Whenever a line below mentions the word "levels", that line should be copied.
━━ Input data
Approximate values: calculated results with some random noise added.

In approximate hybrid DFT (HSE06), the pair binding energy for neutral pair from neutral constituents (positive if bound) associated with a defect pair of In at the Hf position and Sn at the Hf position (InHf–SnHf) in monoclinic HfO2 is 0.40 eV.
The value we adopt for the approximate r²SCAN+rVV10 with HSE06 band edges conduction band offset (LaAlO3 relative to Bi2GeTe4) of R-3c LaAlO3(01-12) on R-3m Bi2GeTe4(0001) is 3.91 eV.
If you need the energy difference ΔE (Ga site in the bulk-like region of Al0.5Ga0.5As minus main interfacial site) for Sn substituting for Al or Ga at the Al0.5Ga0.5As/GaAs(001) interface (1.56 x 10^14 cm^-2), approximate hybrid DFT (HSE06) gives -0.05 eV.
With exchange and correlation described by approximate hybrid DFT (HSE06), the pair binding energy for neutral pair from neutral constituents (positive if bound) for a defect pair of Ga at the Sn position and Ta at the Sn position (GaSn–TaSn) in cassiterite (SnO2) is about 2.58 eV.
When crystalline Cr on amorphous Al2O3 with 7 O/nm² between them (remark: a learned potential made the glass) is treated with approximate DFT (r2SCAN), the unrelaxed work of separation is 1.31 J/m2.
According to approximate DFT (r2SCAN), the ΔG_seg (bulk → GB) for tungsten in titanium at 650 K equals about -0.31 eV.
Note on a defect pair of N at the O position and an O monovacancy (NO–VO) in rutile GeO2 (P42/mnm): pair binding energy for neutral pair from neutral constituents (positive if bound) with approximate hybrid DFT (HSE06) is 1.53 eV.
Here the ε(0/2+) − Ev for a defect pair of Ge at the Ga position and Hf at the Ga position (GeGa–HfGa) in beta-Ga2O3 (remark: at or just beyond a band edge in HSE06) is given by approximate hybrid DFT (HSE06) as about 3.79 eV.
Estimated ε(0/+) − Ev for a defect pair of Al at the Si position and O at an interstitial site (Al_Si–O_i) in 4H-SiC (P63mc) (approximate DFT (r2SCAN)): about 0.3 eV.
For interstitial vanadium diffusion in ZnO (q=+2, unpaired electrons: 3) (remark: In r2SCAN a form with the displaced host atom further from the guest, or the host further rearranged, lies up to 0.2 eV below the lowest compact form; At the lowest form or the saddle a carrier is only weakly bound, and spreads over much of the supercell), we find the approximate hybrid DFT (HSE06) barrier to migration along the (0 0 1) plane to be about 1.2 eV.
━━━━
━━ Input data
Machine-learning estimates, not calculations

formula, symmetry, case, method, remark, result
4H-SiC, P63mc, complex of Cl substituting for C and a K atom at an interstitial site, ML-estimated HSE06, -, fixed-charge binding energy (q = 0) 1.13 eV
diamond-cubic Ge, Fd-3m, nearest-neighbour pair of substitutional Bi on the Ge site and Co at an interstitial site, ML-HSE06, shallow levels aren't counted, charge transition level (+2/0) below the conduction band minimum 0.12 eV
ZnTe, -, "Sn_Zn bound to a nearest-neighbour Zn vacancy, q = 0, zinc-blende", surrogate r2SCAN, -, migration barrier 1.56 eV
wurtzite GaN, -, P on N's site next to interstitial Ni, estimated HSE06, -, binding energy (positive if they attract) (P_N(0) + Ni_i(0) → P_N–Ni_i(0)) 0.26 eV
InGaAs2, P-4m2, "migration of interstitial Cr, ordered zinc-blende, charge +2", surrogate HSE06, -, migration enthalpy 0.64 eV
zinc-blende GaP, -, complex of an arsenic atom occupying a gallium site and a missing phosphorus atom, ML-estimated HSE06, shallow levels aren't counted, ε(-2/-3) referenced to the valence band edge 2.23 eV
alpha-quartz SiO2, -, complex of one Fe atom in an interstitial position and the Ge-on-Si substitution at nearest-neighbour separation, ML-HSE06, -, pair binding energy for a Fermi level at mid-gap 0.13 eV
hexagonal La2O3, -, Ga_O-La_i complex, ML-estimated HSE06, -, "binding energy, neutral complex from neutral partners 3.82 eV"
━━━━
■ Answer box:
diamond-cubic Ge, Fd-3m, nearest-neighbour pair of substitutional Bi on the Ge site and Co at an interstitial site, ML-HSE06, shallow levels aren't counted, charge transition level (+2/0) below the conduction band minimum 0.12 eV
zinc-blende GaP, -, complex of an arsenic atom occupying a gallium site and a missing phosphorus atom, ML-estimated HSE06, shallow levels aren't counted, ε(-2/-3) referenced to the valence band edge 2.23 eV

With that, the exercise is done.